DIRECTIONS FOR THIS TASK – Produce an exact copy of all records below.

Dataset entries
^^^^^^^^^^^^^^^^
Simulation summary

Q: What does r²SCAN shifted to the HSE06 gap give for CsKPdH4 (I-4m2)?
A: The ordinary-ray index of refraction at a wavelength of 589 nm is 1.78 and the refractive index n in the crystallographic c direction at λ = 589 nm is 1.76.

Q: What does r²SCAN+U give for orthorhombic KNiScF$_6$ (Imma, no. 74)?
A: The VB1–VB2 splitting in the spin channel of the VBM is 0.08 eV.

Task: estimate the r²SCAN result for orthorhombic Sr$_3$Ag$_5$In$_6$ (Pmmn, no. 59).
Answer: partial DOS of Sr 4d states at E$_F$ per eV and Sr atom 0.45, partial DOS of Ag 4d states at E$_F$ per eV and Ag atom 0.051, partial DOS of In 5s states at E$_F$ per eV and In atom 0.058 and partial DOS of In 5p states at E$_F$ per eV and In atom 0.49

Task: estimate the r²SCAN result for triclinic Au$_8$In$_2$Bi (P$\bar{1}$, no. 2).
Answer: width of the hyperbolic region 0.00 eV and avg. Im ε$_{inter}$ for λ from 800 to 2500 nm 59

Task: estimate the r²SCAN result for tetragonal La$_2$Ni$_4$CuGa$_3$ (P$\bar{4}$m2, no. 115).
Answer: absolute value of eQV_zz/h at the copper nucleus 7.75 MHz and Cu NQR frequency ν$_{NQR}$ (highest line) 3.87 MHz

Q: What does r²SCAN give for tetragonal PtAg$_3$ (P4/mmm, no. 123)?
A: The DOS at the Fermi level (SOC included) is 0.37 per eV per atom.

Q: What does r²SCAN give for orthorhombic La$_2$Pd$_5$Au$_5$ (Pmmm, no. 47)?
A: The abs. cross section per particle volume (small sphere in water, 400–700 nm) is 18 μm²/μm³ and the abs. cross section per particle volume (small sphere in water, 700–1350 nm) is 4.5 μm²/μm³.

Q: What does r²SCAN give for tetragonal CoRh$_3$Ir$_{12}$ (P4/mmm, no. 123)?
A: The E$_{form}$ is 0.00 eV per atom.

Task: estimate the r²SCAN result for tetragonal Sc$_2$MgRh$_4$Ga (P4/mmm, no. 123).
Answer: abs. cross section per particle volume (small sphere in water, 400–700 nm) 19 μm²/μm³ and abs. cross section per particle volume (small sphere in water, 700–1350 nm) 5.0 μm²/μm³

Q: What does r²SCAN+U give for orthorhombic LaCeF$_6$ (Amm2, no. 38)?
A: The E$_{form}$ is -4.48 eV per atom.

Q: What does r²SCAN+U give for monoclinic Na$_2$CuFeF$_7$ (Cc, no. 9)?
A: The electron effective mass at 5° from [101] is 48 m_e.

Q: What does r²SCAN+U give for monoclinic LiBaCoF$_6$ (P2$_1$/c, no. 14)?
A: The principal EFG component V$_{zz}$ at the Li site is -0.082 ×10²¹ V/m², the η of the EFG at Li is 0.61, the absolute value of eQV_zz/h at the lithium nucleus is 0.080 MHz, the Li NQR frequency ν$_{NQR}$ (highest line) is 0.042 MHz, the principal EFG component V$_{zz}$ at the Ba site is -7.12 ×10²¹ V/m² and the η of the EFG at Ba is 0.53.

Task: estimate the HSE06 result for orthorhombic lead bromide chloride (Pnma, no. 62).
Answer: calculated minimum direct band gap 4.55 eV, calculated E$_g$^SOC 3.70 eV and calculated SOC-corrected minimum direct gap 3.91 eV

Q: What does r²SCAN give for orthorhombic Ba$_2$BiCu$_4$O$_8$ (Cmmm, no. 65)?
A: The elastic stiffness C44 is 17.5 GPa, the elastic stiffness C55 is 73.0 GPa and the elastic stiffness C66 is 59.1 GPa.

Task: estimate the r²SCAN+rVV10 result for monoclinic Cs$_2$AcScTe$_4$ (P2/m, no. 10).
Answer: shortest Sc–Te distance 3.00 Å, shortest Ac–Te distance 3.29 Å and shortest Cs–Te distance 3.70 Å

Q: What does r²SCAN+U give for monoclinic Na$_2$Cu(NO$_3$)$_4$ (P2$_1$/c, no. 14)?
A: The average volume per atom is 12.7 Å³/atom.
^^^^^^^^^^^^^^^^
OUTPUT FOR THIS TASK –
Simulation summary

Q: What does r²SCAN shifted to the HSE06 gap give for CsKPdH4 (I-4m2)?
A: The ordinary-ray index of refraction at a wavelength of 589 nm is 1.78 and the refractive index n in the crystallographic c direction at λ = 589 nm is 1.76.

Q: What does r²SCAN+U give for orthorhombic KNiScF$_6$ (Imma, no. 74)?
A: The VB1–VB2 splitting in the spin channel of the VBM is 0.08 eV.

Task: estimate the r²SCAN result for orthorhombic Sr$_3$Ag$_5$In$_6$ (Pmmn, no. 59).
Answer: partial DOS of Sr 4d states at E$_F$ per eV and Sr atom 0.45, partial DOS of Ag 4d states at E$_F$ per eV and Ag atom 0.051, partial DOS of In 5s states at E$_F$ per eV and In atom 0.058 and partial DOS of In 5p states at E$_F$ per eV and In atom 0.49

Task: estimate the r²SCAN result for triclinic Au$_8$In$_2$Bi (P$\bar{1}$, no. 2).
Answer: width of the hyperbolic region 0.00 eV and avg. Im ε$_{inter}$ for λ from 800 to 2500 nm 59

Task: estimate the r²SCAN result for tetragonal La$_2$Ni$_4$CuGa$_3$ (P$\bar{4}$m2, no. 115).
Answer: absolute value of eQV_zz/h at the copper nucleus 7.75 MHz and Cu NQR frequency ν$_{NQR}$ (highest line) 3.87 MHz

Q: What does r²SCAN give for tetragonal PtAg$_3$ (P4/mmm, no. 123)?
A: The DOS at the Fermi level (SOC included) is 0.37 per eV per atom.

Q: What does r²SCAN give for orthorhombic La$_2$Pd$_5$Au$_5$ (Pmmm, no. 47)?
A: The abs. cross section per particle volume (small sphere in water, 400–700 nm) is 18 μm²/μm³ and the abs. cross section per particle volume (small sphere in water, 700–1350 nm) is 4.5 μm²/μm³.

Q: What does r²SCAN give for tetragonal CoRh$_3$Ir$_{12}$ (P4/mmm, no. 123)?
A: The E$_{form}$ is 0.00 eV per atom.

Task: estimate the r²SCAN result for tetragonal Sc$_2$MgRh$_4$Ga (P4/mmm, no. 123).
Answer: abs. cross section per particle volume (small sphere in water, 400–700 nm) 19 μm²/μm³ and abs. cross section per particle volume (small sphere in water, 700–1350 nm) 5.0 μm²/μm³

Q: What does r²SCAN+U give for orthorhombic LaCeF$_6$ (Amm2, no. 38)?
A: The E$_{form}$ is -4.48 eV per atom.

Q: What does r²SCAN+U give for monoclinic Na$_2$CuFeF$_7$ (Cc, no. 9)?
A: The electron effective mass at 5° from [101] is 48 m_e.

Q: What does r²SCAN+U give for monoclinic LiBaCoF$_6$ (P2$_1$/c, no. 14)?
A: The principal EFG component V$_{zz}$ at the Li site is -0.082 ×10²¹ V/m², the η of the EFG at Li is 0.61, the absolute value of eQV_zz/h at the lithium nucleus is 0.080 MHz, the Li NQR frequency ν$_{NQR}$ (highest line) is 0.042 MHz, the principal EFG component V$_{zz}$ at the Ba site is -7.12 ×10²¹ V/m² and the η of the EFG at Ba is 0.53.

Task: estimate the HSE06 result for orthorhombic lead bromide chloride (Pnma, no. 62).
Answer: calculated minimum direct band gap 4.55 eV, calculated E$_g$^SOC 3.70 eV and calculated SOC-corrected minimum direct gap 3.91 eV

Q: What does r²SCAN give for orthorhombic Ba$_2$BiCu$_4$O$_8$ (Cmmm, no. 65)?
A: The elastic stiffness C44 is 17.5 GPa, the elastic stiffness C55 is 73.0 GPa and the elastic stiffness C66 is 59.1 GPa.

Task: estimate the r²SCAN+rVV10 result for monoclinic Cs$_2$AcScTe$_4$ (P2/m, no. 10).
Answer: shortest Sc–Te distance 3.00 Å, shortest Ac–Te distance 3.29 Å and shortest Cs–Te distance 3.70 Å

Q: What does r²SCAN+U give for monoclinic Na$_2$Cu(NO$_3$)$_4$ (P2$_1$/c, no. 14)?
A: The average volume per atom is 12.7 Å³/atom.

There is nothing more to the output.